ASSIGNED TASK –
Go line by line through the entries and show those that hold the string "notation".

DATA SUPPLIED –
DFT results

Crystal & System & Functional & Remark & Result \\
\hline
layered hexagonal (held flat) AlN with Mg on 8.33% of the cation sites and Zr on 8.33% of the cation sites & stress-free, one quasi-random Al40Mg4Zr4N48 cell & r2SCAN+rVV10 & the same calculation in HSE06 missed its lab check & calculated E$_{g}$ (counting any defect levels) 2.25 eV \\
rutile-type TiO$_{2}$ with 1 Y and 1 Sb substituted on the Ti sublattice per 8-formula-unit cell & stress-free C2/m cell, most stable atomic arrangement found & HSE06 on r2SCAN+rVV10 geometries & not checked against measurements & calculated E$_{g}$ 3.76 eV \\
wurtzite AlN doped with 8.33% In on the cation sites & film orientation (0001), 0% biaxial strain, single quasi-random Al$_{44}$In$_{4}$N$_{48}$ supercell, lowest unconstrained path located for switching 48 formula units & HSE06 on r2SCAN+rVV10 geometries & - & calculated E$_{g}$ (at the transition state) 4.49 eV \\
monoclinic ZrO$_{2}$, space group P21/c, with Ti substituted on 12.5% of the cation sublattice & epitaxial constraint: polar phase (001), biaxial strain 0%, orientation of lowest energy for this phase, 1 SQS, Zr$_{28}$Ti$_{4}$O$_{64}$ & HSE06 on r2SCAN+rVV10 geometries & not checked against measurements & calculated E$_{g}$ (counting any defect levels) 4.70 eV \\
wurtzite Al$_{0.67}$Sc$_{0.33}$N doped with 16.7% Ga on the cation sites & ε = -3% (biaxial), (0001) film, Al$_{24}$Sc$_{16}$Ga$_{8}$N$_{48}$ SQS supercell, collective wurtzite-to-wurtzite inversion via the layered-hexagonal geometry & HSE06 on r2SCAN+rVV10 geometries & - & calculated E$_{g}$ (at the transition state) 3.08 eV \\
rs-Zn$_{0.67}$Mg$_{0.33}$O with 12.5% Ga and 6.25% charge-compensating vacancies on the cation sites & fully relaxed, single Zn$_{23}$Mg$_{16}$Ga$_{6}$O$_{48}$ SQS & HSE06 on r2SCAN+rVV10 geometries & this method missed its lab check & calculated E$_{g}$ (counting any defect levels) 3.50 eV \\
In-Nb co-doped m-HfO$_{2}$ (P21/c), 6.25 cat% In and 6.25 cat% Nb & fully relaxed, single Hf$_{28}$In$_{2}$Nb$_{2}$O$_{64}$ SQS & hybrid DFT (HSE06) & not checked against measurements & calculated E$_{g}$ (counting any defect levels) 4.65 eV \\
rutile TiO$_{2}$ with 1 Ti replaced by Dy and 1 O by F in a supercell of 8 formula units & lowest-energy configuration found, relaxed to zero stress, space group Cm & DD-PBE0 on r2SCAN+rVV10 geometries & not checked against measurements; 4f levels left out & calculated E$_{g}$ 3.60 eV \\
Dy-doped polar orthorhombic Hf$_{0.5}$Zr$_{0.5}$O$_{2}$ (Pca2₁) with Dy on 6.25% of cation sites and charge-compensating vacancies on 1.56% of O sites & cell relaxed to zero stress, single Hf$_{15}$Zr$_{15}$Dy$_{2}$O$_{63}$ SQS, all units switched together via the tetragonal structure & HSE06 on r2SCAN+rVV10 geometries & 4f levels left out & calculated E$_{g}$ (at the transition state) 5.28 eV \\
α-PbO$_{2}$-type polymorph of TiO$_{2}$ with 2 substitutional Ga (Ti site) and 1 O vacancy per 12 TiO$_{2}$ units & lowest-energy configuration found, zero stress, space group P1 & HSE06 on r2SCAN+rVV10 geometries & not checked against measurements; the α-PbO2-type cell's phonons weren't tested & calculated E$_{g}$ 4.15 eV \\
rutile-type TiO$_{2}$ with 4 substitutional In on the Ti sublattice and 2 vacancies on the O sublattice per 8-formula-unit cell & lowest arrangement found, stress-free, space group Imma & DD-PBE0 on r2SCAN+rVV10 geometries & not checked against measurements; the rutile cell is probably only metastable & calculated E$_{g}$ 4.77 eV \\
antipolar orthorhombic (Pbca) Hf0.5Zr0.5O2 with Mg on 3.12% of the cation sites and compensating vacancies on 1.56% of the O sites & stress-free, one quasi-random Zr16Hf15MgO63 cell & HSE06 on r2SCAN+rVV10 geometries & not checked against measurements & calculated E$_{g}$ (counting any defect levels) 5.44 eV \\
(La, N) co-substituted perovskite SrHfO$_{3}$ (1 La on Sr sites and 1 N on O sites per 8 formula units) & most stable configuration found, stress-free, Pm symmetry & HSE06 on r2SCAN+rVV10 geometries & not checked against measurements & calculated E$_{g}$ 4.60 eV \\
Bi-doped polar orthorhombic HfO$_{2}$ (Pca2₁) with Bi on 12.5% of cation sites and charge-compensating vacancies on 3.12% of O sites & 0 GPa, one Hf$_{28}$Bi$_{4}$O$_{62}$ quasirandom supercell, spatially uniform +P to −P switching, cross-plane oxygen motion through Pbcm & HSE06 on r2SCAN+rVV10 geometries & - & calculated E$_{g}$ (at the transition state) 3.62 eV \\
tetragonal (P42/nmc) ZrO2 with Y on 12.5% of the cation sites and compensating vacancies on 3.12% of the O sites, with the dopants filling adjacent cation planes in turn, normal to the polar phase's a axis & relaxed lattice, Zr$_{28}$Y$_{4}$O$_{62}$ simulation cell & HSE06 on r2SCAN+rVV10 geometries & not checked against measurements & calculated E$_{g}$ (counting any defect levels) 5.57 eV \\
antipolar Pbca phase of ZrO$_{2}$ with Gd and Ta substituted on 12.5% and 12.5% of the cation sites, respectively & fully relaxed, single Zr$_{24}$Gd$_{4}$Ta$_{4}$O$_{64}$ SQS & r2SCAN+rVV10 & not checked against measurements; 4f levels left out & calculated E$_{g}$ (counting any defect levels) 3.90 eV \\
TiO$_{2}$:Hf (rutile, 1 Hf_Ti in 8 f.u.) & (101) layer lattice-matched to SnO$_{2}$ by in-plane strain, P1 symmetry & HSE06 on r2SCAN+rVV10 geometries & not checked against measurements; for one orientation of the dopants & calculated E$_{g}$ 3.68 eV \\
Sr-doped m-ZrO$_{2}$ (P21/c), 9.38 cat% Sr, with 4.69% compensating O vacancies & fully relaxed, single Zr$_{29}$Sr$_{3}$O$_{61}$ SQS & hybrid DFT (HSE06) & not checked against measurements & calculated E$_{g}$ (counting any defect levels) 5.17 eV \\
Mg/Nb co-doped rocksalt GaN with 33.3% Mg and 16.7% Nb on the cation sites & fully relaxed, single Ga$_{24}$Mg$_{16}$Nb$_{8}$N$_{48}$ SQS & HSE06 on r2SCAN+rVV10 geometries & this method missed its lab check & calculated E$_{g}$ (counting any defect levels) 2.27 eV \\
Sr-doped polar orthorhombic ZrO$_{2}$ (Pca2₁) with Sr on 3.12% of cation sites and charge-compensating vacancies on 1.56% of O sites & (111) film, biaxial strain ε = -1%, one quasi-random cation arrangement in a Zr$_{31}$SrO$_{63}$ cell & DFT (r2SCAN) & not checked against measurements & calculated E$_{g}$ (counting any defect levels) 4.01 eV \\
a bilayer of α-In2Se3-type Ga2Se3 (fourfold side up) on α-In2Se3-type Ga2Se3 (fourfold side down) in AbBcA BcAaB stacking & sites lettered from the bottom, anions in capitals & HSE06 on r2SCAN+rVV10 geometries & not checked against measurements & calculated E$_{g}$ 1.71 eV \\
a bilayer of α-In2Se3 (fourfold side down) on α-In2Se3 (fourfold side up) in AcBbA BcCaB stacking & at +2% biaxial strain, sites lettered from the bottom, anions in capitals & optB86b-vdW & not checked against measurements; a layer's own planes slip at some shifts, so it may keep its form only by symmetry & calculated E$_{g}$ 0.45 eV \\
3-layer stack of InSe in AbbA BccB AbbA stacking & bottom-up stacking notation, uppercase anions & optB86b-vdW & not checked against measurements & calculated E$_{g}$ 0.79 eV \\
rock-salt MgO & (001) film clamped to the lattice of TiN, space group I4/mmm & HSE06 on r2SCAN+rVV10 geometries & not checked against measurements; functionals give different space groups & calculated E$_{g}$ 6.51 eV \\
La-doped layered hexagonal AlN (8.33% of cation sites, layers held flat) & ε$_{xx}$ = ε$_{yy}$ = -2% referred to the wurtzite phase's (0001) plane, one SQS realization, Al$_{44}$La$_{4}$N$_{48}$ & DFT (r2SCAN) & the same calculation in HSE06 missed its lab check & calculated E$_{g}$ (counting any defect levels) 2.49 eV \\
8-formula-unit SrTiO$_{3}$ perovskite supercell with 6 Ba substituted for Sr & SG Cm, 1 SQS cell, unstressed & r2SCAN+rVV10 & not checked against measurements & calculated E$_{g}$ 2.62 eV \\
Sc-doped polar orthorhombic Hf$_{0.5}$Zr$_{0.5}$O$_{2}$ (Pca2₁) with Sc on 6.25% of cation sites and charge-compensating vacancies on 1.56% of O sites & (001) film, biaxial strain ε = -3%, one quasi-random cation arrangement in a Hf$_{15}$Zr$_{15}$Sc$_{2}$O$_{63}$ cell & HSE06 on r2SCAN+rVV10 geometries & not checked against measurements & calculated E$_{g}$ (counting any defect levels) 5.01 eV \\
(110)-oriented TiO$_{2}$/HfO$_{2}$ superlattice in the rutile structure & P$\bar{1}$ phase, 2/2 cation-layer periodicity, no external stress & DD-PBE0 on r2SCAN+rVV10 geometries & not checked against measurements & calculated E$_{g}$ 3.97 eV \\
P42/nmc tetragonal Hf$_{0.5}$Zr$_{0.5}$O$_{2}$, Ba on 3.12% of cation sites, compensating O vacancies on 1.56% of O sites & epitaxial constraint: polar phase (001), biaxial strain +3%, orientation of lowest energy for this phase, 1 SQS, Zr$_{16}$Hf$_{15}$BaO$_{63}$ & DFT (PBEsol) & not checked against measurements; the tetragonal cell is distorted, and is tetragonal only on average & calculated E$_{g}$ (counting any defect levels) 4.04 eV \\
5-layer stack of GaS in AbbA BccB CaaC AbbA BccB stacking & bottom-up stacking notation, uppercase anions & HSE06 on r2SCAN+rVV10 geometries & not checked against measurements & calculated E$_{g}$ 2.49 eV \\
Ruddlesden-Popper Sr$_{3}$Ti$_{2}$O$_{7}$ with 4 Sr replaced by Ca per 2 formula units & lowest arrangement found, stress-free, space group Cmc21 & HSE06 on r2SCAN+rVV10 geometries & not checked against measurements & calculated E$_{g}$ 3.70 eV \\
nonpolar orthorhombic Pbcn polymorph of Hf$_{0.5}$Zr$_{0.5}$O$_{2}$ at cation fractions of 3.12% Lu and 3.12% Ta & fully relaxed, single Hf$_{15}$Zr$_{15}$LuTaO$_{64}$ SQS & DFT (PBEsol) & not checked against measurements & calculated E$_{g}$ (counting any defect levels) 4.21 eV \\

...

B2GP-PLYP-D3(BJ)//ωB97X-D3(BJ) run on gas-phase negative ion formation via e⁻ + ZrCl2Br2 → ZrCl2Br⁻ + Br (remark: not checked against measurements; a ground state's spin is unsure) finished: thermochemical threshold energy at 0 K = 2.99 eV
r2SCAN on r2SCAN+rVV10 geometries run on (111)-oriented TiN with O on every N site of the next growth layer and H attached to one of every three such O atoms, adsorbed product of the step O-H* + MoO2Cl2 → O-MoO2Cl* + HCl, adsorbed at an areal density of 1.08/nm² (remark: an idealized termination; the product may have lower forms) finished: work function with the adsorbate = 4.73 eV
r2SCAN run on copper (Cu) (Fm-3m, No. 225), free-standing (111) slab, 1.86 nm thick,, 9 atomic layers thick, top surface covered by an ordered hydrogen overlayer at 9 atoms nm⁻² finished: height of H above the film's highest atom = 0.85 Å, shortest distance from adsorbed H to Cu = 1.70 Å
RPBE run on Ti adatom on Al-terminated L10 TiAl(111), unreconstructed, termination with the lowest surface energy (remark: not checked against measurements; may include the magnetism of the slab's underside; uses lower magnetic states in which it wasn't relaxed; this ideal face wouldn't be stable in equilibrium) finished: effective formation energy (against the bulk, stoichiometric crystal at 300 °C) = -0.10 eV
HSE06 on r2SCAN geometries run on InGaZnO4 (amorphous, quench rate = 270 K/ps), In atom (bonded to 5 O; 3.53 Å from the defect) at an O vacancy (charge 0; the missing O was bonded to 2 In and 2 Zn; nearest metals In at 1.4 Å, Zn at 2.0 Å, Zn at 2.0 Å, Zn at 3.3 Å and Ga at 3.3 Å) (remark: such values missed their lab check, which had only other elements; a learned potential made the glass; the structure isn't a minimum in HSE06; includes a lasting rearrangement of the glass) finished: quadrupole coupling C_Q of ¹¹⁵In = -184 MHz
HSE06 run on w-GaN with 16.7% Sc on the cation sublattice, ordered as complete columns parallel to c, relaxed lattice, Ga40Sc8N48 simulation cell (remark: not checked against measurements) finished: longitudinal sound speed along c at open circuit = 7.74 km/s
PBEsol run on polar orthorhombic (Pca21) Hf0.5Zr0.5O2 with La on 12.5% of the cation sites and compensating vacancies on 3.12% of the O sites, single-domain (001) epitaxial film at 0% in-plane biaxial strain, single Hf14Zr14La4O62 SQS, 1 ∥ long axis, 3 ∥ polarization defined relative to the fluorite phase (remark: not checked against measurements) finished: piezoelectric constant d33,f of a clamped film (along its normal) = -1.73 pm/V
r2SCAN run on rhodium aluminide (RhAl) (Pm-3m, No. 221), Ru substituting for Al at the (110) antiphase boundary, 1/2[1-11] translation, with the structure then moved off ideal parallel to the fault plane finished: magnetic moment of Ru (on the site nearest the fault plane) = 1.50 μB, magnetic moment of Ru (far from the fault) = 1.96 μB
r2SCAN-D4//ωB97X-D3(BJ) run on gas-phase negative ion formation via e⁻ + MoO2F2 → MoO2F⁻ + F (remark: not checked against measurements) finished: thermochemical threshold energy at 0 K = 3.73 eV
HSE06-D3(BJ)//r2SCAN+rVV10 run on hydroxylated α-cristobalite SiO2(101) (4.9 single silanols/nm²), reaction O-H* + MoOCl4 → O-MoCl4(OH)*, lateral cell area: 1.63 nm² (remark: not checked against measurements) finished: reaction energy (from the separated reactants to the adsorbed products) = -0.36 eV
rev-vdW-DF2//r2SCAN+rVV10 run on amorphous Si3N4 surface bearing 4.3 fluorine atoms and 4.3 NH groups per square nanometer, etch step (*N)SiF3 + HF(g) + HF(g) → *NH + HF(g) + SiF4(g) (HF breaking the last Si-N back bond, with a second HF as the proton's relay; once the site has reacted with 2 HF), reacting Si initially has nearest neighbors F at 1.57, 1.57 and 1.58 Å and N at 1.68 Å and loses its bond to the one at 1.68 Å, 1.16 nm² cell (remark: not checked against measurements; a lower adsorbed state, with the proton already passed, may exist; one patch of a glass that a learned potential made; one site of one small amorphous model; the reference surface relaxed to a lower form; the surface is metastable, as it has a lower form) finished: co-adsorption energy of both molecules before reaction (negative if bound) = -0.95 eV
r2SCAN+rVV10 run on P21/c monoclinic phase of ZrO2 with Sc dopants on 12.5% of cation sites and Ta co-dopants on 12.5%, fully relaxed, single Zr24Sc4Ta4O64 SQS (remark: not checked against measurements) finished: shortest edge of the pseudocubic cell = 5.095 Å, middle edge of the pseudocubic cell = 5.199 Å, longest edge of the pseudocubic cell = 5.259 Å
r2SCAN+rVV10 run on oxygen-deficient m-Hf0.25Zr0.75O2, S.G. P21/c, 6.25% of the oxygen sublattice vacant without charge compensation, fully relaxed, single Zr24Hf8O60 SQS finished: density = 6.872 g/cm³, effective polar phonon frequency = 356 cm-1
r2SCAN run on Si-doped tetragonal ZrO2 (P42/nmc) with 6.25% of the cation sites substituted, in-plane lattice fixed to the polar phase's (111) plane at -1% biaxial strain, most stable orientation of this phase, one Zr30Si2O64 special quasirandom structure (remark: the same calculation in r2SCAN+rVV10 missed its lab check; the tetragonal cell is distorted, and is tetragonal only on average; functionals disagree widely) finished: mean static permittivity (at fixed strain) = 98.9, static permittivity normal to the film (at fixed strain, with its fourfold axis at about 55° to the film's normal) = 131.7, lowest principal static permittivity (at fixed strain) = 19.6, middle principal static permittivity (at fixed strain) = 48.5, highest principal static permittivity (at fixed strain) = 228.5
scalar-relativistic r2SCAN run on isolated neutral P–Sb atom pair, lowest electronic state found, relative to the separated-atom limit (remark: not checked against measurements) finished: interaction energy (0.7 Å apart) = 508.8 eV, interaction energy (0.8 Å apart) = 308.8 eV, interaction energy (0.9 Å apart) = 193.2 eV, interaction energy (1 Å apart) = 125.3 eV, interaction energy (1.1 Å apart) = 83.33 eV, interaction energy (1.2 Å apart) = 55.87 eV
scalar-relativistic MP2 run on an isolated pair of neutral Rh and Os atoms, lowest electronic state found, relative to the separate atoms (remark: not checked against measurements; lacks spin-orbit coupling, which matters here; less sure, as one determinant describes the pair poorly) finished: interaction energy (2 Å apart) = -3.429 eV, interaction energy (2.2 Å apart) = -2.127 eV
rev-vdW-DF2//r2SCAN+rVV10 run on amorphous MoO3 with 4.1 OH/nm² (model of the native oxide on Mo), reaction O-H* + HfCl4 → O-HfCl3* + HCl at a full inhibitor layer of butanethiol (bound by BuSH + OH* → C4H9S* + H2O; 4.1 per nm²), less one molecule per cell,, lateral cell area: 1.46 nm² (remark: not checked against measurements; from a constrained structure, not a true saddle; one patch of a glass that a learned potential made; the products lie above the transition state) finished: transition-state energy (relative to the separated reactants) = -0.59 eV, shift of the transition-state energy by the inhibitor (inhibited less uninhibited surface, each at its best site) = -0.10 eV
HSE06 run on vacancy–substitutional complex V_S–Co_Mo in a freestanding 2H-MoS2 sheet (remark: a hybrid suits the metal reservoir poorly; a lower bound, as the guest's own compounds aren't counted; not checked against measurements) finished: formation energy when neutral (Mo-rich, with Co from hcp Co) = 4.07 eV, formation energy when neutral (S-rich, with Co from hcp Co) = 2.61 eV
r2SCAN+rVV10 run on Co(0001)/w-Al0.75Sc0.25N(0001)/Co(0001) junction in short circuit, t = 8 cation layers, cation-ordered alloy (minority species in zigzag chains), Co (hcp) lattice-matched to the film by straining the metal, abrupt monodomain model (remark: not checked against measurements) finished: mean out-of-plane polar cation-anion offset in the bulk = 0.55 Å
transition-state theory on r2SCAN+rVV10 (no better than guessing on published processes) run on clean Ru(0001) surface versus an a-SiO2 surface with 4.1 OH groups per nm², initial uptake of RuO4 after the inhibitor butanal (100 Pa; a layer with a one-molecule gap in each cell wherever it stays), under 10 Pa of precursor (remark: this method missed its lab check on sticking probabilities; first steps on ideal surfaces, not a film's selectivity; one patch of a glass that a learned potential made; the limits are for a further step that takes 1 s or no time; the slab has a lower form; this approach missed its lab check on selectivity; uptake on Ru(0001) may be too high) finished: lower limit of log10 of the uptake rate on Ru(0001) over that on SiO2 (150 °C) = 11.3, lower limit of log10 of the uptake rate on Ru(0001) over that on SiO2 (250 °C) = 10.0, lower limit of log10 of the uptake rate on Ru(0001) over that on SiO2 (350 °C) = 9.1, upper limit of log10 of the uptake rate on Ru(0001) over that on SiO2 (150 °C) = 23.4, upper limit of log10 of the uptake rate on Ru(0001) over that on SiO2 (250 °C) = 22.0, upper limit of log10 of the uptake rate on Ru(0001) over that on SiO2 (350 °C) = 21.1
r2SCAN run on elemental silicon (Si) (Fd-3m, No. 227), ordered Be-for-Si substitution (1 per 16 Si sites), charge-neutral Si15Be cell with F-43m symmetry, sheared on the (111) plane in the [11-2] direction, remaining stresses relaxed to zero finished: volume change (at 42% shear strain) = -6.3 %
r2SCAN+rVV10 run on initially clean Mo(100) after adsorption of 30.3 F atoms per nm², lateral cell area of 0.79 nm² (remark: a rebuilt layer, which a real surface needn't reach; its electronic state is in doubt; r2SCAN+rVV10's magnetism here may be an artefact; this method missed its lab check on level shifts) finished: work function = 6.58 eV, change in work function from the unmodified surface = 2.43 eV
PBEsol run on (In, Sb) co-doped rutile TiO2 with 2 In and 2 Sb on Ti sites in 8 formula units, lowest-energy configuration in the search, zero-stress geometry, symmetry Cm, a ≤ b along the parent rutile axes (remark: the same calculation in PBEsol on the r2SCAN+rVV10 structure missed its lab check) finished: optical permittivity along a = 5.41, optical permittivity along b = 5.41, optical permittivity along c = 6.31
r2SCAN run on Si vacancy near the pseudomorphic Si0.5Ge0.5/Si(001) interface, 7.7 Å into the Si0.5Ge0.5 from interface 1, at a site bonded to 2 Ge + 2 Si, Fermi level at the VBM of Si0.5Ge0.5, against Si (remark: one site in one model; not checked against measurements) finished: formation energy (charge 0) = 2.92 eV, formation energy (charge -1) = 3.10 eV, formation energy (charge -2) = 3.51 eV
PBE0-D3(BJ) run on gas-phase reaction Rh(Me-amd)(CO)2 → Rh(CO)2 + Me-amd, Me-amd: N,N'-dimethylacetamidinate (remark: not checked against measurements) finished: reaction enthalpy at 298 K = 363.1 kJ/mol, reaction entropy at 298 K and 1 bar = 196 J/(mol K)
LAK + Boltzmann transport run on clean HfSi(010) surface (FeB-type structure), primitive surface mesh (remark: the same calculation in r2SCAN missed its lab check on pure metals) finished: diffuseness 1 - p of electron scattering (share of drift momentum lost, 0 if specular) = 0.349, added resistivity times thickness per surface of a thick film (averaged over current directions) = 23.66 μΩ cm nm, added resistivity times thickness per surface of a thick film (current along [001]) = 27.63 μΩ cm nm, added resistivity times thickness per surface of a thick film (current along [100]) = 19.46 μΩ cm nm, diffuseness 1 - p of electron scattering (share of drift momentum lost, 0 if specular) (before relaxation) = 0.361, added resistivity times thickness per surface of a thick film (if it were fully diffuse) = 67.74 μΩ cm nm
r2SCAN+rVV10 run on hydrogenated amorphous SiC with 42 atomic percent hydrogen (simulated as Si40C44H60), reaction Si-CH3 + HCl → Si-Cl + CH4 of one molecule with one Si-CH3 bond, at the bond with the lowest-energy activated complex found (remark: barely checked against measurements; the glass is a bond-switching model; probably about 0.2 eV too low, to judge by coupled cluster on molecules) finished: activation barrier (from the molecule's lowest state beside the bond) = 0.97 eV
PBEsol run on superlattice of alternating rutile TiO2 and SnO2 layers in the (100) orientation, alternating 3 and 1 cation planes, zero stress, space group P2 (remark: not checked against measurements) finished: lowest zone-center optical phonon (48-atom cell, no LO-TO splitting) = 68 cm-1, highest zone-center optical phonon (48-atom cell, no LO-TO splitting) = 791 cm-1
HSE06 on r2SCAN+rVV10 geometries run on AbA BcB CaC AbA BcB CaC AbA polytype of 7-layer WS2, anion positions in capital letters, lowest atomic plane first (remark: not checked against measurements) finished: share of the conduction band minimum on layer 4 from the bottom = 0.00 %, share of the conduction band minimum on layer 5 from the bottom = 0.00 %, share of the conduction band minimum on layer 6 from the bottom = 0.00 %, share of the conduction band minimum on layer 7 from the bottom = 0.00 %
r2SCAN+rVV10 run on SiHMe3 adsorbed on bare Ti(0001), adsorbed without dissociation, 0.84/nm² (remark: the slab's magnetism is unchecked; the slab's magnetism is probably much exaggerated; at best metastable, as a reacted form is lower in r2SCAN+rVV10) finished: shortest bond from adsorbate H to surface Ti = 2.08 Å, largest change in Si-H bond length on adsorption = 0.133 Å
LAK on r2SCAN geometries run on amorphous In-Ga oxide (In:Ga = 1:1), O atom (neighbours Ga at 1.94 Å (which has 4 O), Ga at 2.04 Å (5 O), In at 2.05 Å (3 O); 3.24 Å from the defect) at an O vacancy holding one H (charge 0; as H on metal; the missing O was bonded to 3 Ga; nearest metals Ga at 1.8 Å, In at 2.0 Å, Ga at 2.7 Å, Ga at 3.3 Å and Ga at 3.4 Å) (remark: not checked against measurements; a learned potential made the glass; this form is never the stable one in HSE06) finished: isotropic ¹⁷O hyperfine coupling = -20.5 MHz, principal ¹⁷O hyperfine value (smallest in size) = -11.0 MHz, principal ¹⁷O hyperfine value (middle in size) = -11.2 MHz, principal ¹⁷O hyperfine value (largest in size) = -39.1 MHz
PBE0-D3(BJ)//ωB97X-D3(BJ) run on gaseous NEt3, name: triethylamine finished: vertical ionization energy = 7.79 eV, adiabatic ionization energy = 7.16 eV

FINISHED EXERCISE –
3-layer stack of InSe in AbbA BccB AbbA stacking & bottom-up stacking notation, uppercase anions & optB86b-vdW & not checked against measurements & calculated E$_{g}$ 0.79 eV \\
5-layer stack of GaS in AbbA BccB CaaC AbbA BccB stacking & bottom-up stacking notation, uppercase anions & HSE06 on r2SCAN+rVV10 geometries & not checked against measurements & calculated E$_{g}$ 2.49 eV \\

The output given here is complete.